Transcribe the lines from the start of the data below through the line with "According to r2SCAN meta-GGA, ZrO2", word for word and nothing more.

== Source data

- Sb2STe2, freestanding sheet: PBEsol (remark: doubtful) ionization energy 5.7 eV
- hexagonal CsCdBr3(10-10), 6.6 Å film: LDA ionization energy 5.9 eV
According to r2SCAN meta-GGA, YBi3O6 (R-3) has a separation between the STH level and the top of the valence band of 1.37 eV and an E_ST (hole) of 0.539 eV.
At the r2SCAN meta-GGA level, betaII-lithium zinc silicate shows a separation between the STH level and the top of the valence band of 1.82 eV and an E_ST (hole) of 0.65 eV.
According to r2SCAN meta-GGA, P2O5 (diphosphorus pentoxide) (Fdd2) has a separation between the STH level and the top of the valence band of 3.01 eV and an E_ST (hole) of 1.31 eV.
According to r2SCAN meta-GGA, X2-scandium oxyorthosilicate (C2/c) has a separation between the STH level and the top of the valence band of 2.43 eV and an E_ST (hole) of 0.94 eV.
At the r2SCAN meta-GGA level, GaAl2N3 (Cm) shows a separation between the STH level and the top of the valence band of 0.67 eV and an E_ST (hole) of 0.01 eV.
At the r2SCAN meta-GGA level, Y2Ti3O9 (Pnma) shows a separation between the STH level and the top of the valence band of 1.63 eV, an E_ST (hole) of 0.67 eV and a STH level depth on oxygen of 1.63 eV.
According to r2SCAN meta-GGA, ZrO2 (zirconium dioxide) (Pca21) has a separation between the STH level and the top of the valence band of 1.51 eV and an E_ST (hole) of 0.52 eV.
At the r2SCAN+rVV10 level, XeNO3F (xenon fluoride nitrate) (P21/c) shows a separation between the STH level and the top of the valence band of 1.81 eV and an E_ST (hole) of 0.766 eV.
According to r2SCAN meta-GGA, Na2ZnSiO4 (Pc) has a separation between the STH level and the top of the valence band of 1.60 eV and an E_ST (hole) of 0.56 eV.
According to r2SCAN meta-GGA, Na2Sb4O11 (R-3c) has a separation between the STH level and the top of the valence band of 1.90 eV, an E_ST (hole) of 0.74 eV and a STH level depth on oxygen of 1.90 eV.
According to r2SCAN meta-GGA, K2Zn2O3 (P21/c) has a separation between the STH level and the top of the valence band of 0.81 eV and an E_ST (hole) of 0.166 eV.
According to r2SCAN meta-GGA, Li3BN2 (lithium boron nitride) (P42/mnm) has a separation between the STH level and the top of the valence band of 1.15 eV and an E_ST (hole) of 0.27 eV.
At the r2SCAN meta-GGA level, Ag3ScCl6 (R-3) shows a separation between the STH level and the top of the valence band of 1.53 eV and an E_ST (hole) of 0.611 eV.
At the r2SCAN+rVV10 level, RbSbF5 (P1) shows a separation between the STH level and the top of the valence band of 3.31 eV and an E_ST (hole) of 1.293 eV.
At the r2SCAN+rVV10 level, Mg2BN2Br (C2/c) shows a separation between the STH level and the top of the valence band of 0.91 eV and an E_ST (hole) of 0.29 eV.
At the r2SCAN meta-GGA level, SrTe3O8 (P42/m) shows a separation between the STH level and the top of the valence band of 1.34 eV and an E_ST (hole) of 0.48 eV.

r2SCAN run on amorphous InGaZnO4 (cooled at 270 K/ps), O atom (bonded to 1 In, 1 Ga and 1 Zn; 3.13 Å from the defect) at an O vacancy (charge +2; the missing O was bonded to 2 Ga and 1 Zn; nearest metals Ga at 2.1 Å, Ga at 2.7 Å, Zn at 2.7 Å, Ga at 3.4 Å and Zn at 3.9 Å) (remark: such values missed their lab check; a learned potential made the glass) finished: quadrupole coupling C_Q of ¹⁷O = 4.58 MHz, field-gradient asymmetry η = 0.47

====

__Response to the task__.
- Sb2STe2, freestanding sheet: PBEsol (remark: doubtful) ionization energy 5.7 eV
- hexagonal CsCdBr3(10-10), 6.6 Å film: LDA ionization energy 5.9 eV
According to r2SCAN meta-GGA, YBi3O6 (R-3) has a separation between the STH level and the top of the valence band of 1.37 eV and an E_ST (hole) of 0.539 eV.
At the r2SCAN meta-GGA level, betaII-lithium zinc silicate shows a separation between the STH level and the top of the valence band of 1.82 eV and an E_ST (hole) of 0.65 eV.
According to r2SCAN meta-GGA, P2O5 (diphosphorus pentoxide) (Fdd2) has a separation between the STH level and the top of the valence band of 3.01 eV and an E_ST (hole) of 1.31 eV.
According to r2SCAN meta-GGA, X2-scandium oxyorthosilicate (C2/c) has a separation between the STH level and the top of the valence band of 2.43 eV and an E_ST (hole) of 0.94 eV.
At the r2SCAN meta-GGA level, GaAl2N3 (Cm) shows a separation between the STH level and the top of the valence band of 0.67 eV and an E_ST (hole) of 0.01 eV.
At the r2SCAN meta-GGA level, Y2Ti3O9 (Pnma) shows a separation between the STH level and the top of the valence band of 1.63 eV, an E_ST (hole) of 0.67 eV and a STH level depth on oxygen of 1.63 eV.
According to r2SCAN meta-GGA, ZrO2 (zirconium dioxide) (Pca21) has a separation between the STH level and the top of the valence band of 1.51 eV and an E_ST (hole) of 0.52 eV.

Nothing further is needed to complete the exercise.